WHAT THIS TASK INVOLVES:
Return each line of the material below exactly. Begin at the first and end on the line with "WZn2MgN4(100) surface, #121, 9.4".

INFORMATION PROVIDED:
▼▼▼
Simulation summary

Formula, Space group, System, Functional, Remark, EA [eV], experiment
SnLiBr3(11-20) surface, #161, 3.6 Å film, rev-vdW-DF2, -, 3.22, -
La2GeI2, R-3m, "sheet, 3 layers", LDA, -, 4.87, -
Al2Se5, C2/m, "sheet, 4 layers", N12-SX, -, 3.49, -
Hg2Cd3S2Te3(11-20) surface, #160, 6.6 Å film, r2SCAN, -, 4.10, -
TaNaBr6, #12, "2D sheet, 1 layer", vdW-DF-cx, -, 4.93, -
Pb2CdS3, Imm2, "(100) surface, 4.2 Å film", r2SCAN, -, 3.20, -
Hg3ZnTe4, I-42m, "(100) surface, 16.0 Å film", GAM, -, 4.24, -
WTiO4, P21, "(001) surface, 10.1 Å film", HSE06, -, 5.46, -
CdLiPSe4(100) surface, #82, 6.2 Å film, LDA, -, 3.90, -
ScSeS(100) surface, #4, 14.7 Å film, HSE06, "doubtful: the cells may differ in a second way, such as a distortion that only some of them made, so their differences needn't come from the stated change", 3.57, -
K2BC3N3, Fdd2, "(010) surface, 6.6 Å film", HSE06, -, 1.00, -
Ga3SeS2, #8, "2D sheet, 1 layer", LDA, doubtful, 3.77, -
CdMgSSe(11-20) surface, #156, 8.3 Å film, LDA, -, 4.33, -
Pt2S3Se, Cm, "sheet, 2 layers", HSE06+D3, doubtful, 4.90, -
RbLiSe, P4/nmm, "(100) surface, 16.0 Å film", vdW-DF-C09, -, 1.54, -
AgBr3(11-20) surface, #166, 8.4 Å film, PBEsol, -, 5.37, -
Nb2ZrBaO8(10-10) surface, #164, 5.1 Å film, WC, -, 4.83, -
Ga4N3P, -, "film, in (11-20) orientation,, about 8 Å thick (on the ordered crystal's own axes), with As for the outermost P", HSE06, -, 3.92, -
SnAuLa(11-20) surface, #186, 4.8 Å film, HSE03, -, 3.45, -
Ag2CaBa2S4(010) surface, #12, 4.0 Å film, HSE12, -, 1.66, -
alpha-lithium iridate(010) surface, #12, 12.6 Å film, r2SCAN, -, 5.29, -
WZn2MgN4(100) surface, #121, 9.4 Å film, HISS, -, 5.09, -
alpha-cristobalite SiO2, P41212, "(101) surface, 8.2 Å film", HSE06, -, 2.58, "SiO2 (amorphous): electron affinity = 0.9 eV (300 K, approximate)"
Ga2InTe3, -, "point defect V_Te[0] (site 2 of 6) in a sheet, 36-atom cell", r2SCAN, doubtful, 3.84, -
▲▲▲
EXERCISE ANSWER:
Simulation summary

Formula, Space group, System, Functional, Remark, EA [eV], experiment
SnLiBr3(11-20) surface, #161, 3.6 Å film, rev-vdW-DF2, -, 3.22, -
La2GeI2, R-3m, "sheet, 3 layers", LDA, -, 4.87, -
Al2Se5, C2/m, "sheet, 4 layers", N12-SX, -, 3.49, -
Hg2Cd3S2Te3(11-20) surface, #160, 6.6 Å film, r2SCAN, -, 4.10, -
TaNaBr6, #12, "2D sheet, 1 layer", vdW-DF-cx, -, 4.93, -
Pb2CdS3, Imm2, "(100) surface, 4.2 Å film", r2SCAN, -, 3.20, -
Hg3ZnTe4, I-42m, "(100) surface, 16.0 Å film", GAM, -, 4.24, -
WTiO4, P21, "(001) surface, 10.1 Å film", HSE06, -, 5.46, -
CdLiPSe4(100) surface, #82, 6.2 Å film, LDA, -, 3.90, -
ScSeS(100) surface, #4, 14.7 Å film, HSE06, "doubtful: the cells may differ in a second way, such as a distortion that only some of them made, so their differences needn't come from the stated change", 3.57, -
K2BC3N3, Fdd2, "(010) surface, 6.6 Å film", HSE06, -, 1.00, -
Ga3SeS2, #8, "2D sheet, 1 layer", LDA, doubtful, 3.77, -
CdMgSSe(11-20) surface, #156, 8.3 Å film, LDA, -, 4.33, -
Pt2S3Se, Cm, "sheet, 2 layers", HSE06+D3, doubtful, 4.90, -
RbLiSe, P4/nmm, "(100) surface, 16.0 Å film", vdW-DF-C09, -, 1.54, -
AgBr3(11-20) surface, #166, 8.4 Å film, PBEsol, -, 5.37, -
Nb2ZrBaO8(10-10) surface, #164, 5.1 Å film, WC, -, 4.83, -
Ga4N3P, -, "film, in (11-20) orientation,, about 8 Å thick (on the ordered crystal's own axes), with As for the outermost P", HSE06, -, 3.92, -
SnAuLa(11-20) surface, #186, 4.8 Å film, HSE03, -, 3.45, -
Ag2CaBa2S4(010) surface, #12, 4.0 Å film, HSE12, -, 1.66, -
alpha-lithium iridate(010) surface, #12, 12.6 Å film, r2SCAN, -, 5.29, -
WZn2MgN4(100) surface, #121, 9.4 Å film, HISS, -, 5.09, -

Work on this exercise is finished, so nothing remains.